• ABOUT THIS TASK:
Pick out all lines of the entries that include the word "method" and copy them.

• GIVEN RECORDS:
# # # #

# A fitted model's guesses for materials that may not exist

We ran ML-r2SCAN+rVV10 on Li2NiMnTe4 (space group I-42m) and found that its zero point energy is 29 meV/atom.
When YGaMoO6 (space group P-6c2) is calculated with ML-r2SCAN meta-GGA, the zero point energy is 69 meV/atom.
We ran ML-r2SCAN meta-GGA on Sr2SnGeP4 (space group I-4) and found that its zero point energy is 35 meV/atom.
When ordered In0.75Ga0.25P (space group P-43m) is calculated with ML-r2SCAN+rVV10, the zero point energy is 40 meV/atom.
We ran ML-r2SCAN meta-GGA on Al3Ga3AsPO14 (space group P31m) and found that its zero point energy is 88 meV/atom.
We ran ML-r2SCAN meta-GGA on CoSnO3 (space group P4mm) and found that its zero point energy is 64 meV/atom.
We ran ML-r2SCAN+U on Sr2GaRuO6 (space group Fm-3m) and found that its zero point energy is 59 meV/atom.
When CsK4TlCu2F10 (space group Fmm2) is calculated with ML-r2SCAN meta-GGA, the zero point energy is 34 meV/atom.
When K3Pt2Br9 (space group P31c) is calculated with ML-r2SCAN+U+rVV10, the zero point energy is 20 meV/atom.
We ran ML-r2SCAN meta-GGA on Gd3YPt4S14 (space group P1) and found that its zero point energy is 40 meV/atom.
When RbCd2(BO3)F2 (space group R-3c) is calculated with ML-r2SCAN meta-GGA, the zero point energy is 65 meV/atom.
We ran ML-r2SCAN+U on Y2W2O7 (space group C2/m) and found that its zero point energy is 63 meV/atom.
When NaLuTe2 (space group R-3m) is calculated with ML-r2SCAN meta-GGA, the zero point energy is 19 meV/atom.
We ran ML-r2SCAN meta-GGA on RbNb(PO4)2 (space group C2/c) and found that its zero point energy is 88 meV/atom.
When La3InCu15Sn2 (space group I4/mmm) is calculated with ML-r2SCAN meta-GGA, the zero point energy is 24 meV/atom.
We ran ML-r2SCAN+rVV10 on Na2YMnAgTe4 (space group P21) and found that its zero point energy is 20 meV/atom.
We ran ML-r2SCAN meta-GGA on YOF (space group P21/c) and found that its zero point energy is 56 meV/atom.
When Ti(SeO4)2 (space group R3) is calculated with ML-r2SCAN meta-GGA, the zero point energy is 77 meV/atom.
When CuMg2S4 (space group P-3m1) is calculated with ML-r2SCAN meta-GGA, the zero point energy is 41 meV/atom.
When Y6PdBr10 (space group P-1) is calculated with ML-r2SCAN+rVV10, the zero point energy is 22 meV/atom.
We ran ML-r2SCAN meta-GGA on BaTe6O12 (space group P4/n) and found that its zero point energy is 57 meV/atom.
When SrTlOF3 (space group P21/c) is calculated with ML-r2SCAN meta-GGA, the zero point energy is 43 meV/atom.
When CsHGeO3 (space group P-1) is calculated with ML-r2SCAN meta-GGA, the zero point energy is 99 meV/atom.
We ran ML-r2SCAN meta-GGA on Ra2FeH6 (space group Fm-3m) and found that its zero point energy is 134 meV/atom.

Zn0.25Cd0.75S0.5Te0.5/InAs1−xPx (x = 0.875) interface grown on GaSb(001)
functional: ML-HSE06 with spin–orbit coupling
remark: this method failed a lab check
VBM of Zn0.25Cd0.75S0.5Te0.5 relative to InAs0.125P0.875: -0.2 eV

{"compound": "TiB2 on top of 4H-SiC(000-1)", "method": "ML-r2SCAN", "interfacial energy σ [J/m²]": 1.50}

# # # #

• WRITTEN RESPONSE:
remark: this method failed a lab check
{"compound": "TiB2 on top of 4H-SiC(000-1)", "method": "ML-r2SCAN", "interfacial energy σ [J/m²]": 1.50}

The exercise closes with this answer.